Give back all of the data, word for word.

* **Stored items**:

▼

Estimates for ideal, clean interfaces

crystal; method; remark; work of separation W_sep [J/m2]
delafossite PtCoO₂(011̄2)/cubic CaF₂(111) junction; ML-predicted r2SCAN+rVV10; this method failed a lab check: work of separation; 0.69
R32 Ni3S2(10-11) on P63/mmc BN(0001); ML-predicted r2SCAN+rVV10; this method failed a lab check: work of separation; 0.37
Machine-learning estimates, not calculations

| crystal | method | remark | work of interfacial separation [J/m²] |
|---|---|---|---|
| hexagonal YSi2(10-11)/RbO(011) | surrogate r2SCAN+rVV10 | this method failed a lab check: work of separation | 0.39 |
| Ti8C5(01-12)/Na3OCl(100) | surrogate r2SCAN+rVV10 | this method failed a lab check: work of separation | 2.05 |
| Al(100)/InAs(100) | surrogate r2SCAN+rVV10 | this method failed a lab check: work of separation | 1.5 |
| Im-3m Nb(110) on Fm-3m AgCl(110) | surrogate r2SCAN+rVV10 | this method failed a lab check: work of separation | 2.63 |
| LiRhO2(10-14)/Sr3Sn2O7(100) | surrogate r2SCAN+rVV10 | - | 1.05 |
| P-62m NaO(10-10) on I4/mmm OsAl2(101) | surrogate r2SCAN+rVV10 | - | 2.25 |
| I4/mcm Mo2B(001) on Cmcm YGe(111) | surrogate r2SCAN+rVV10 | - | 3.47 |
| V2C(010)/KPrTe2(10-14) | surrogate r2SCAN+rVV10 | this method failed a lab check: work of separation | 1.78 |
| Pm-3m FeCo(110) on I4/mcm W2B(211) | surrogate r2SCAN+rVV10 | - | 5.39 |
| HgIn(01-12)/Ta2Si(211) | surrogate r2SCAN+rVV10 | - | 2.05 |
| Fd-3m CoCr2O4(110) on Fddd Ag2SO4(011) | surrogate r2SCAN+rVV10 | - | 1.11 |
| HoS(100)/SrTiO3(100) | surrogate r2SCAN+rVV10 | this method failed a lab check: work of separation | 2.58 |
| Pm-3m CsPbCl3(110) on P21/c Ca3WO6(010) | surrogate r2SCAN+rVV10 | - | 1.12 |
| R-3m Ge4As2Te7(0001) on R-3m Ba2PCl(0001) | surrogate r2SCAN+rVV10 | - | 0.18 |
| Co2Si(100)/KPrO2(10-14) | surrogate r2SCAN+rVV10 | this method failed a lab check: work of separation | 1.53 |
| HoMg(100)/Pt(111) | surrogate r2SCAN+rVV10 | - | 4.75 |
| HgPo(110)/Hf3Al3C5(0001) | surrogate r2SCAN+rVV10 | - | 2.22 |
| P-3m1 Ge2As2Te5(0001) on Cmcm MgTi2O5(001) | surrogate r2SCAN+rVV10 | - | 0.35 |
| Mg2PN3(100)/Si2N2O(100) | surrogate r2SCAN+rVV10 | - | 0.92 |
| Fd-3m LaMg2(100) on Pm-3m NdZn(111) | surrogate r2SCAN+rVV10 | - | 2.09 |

▲

* **FINISHED EXERCISE**:
Estimates for ideal, clean interfaces

crystal; method; remark; work of separation W_sep [J/m2]
delafossite PtCoO₂(011̄2)/cubic CaF₂(111) junction; ML-predicted r2SCAN+rVV10; this method failed a lab check: work of separation; 0.69
R32 Ni3S2(10-11) on P63/mmc BN(0001); ML-predicted r2SCAN+rVV10; this method failed a lab check: work of separation; 0.37
Machine-learning estimates, not calculations

| crystal | method | remark | work of interfacial separation [J/m²] |
|---|---|---|---|
| hexagonal YSi2(10-11)/RbO(011) | surrogate r2SCAN+rVV10 | this method failed a lab check: work of separation | 0.39 |
| Ti8C5(01-12)/Na3OCl(100) | surrogate r2SCAN+rVV10 | this method failed a lab check: work of separation | 2.05 |
| Al(100)/InAs(100) | surrogate r2SCAN+rVV10 | this method failed a lab check: work of separation | 1.5 |
| Im-3m Nb(110) on Fm-3m AgCl(110) | surrogate r2SCAN+rVV10 | this method failed a lab check: work of separation | 2.63 |
| LiRhO2(10-14)/Sr3Sn2O7(100) | surrogate r2SCAN+rVV10 | - | 1.05 |
| P-62m NaO(10-10) on I4/mmm OsAl2(101) | surrogate r2SCAN+rVV10 | - | 2.25 |
| I4/mcm Mo2B(001) on Cmcm YGe(111) | surrogate r2SCAN+rVV10 | - | 3.47 |
| V2C(010)/KPrTe2(10-14) | surrogate r2SCAN+rVV10 | this method failed a lab check: work of separation | 1.78 |
| Pm-3m FeCo(110) on I4/mcm W2B(211) | surrogate r2SCAN+rVV10 | - | 5.39 |
| HgIn(01-12)/Ta2Si(211) | surrogate r2SCAN+rVV10 | - | 2.05 |
| Fd-3m CoCr2O4(110) on Fddd Ag2SO4(011) | surrogate r2SCAN+rVV10 | - | 1.11 |
| HoS(100)/SrTiO3(100) | surrogate r2SCAN+rVV10 | this method failed a lab check: work of separation | 2.58 |
| Pm-3m CsPbCl3(110) on P21/c Ca3WO6(010) | surrogate r2SCAN+rVV10 | - | 1.12 |
| R-3m Ge4As2Te7(0001) on R-3m Ba2PCl(0001) | surrogate r2SCAN+rVV10 | - | 0.18 |
| Co2Si(100)/KPrO2(10-14) | surrogate r2SCAN+rVV10 | this method failed a lab check: work of separation | 1.53 |
| HoMg(100)/Pt(111) | surrogate r2SCAN+rVV10 | - | 4.75 |
| HgPo(110)/Hf3Al3C5(0001) | surrogate r2SCAN+rVV10 | - | 2.22 |
| P-3m1 Ge2As2Te5(0001) on Cmcm MgTi2O5(001) | surrogate r2SCAN+rVV10 | - | 0.35 |
| Mg2PN3(100)/Si2N2O(100) | surrogate r2SCAN+rVV10 | - | 0.92 |
| Fd-3m LaMg2(100) on Pm-3m NdZn(111) | surrogate r2SCAN+rVV10 | - | 2.09 |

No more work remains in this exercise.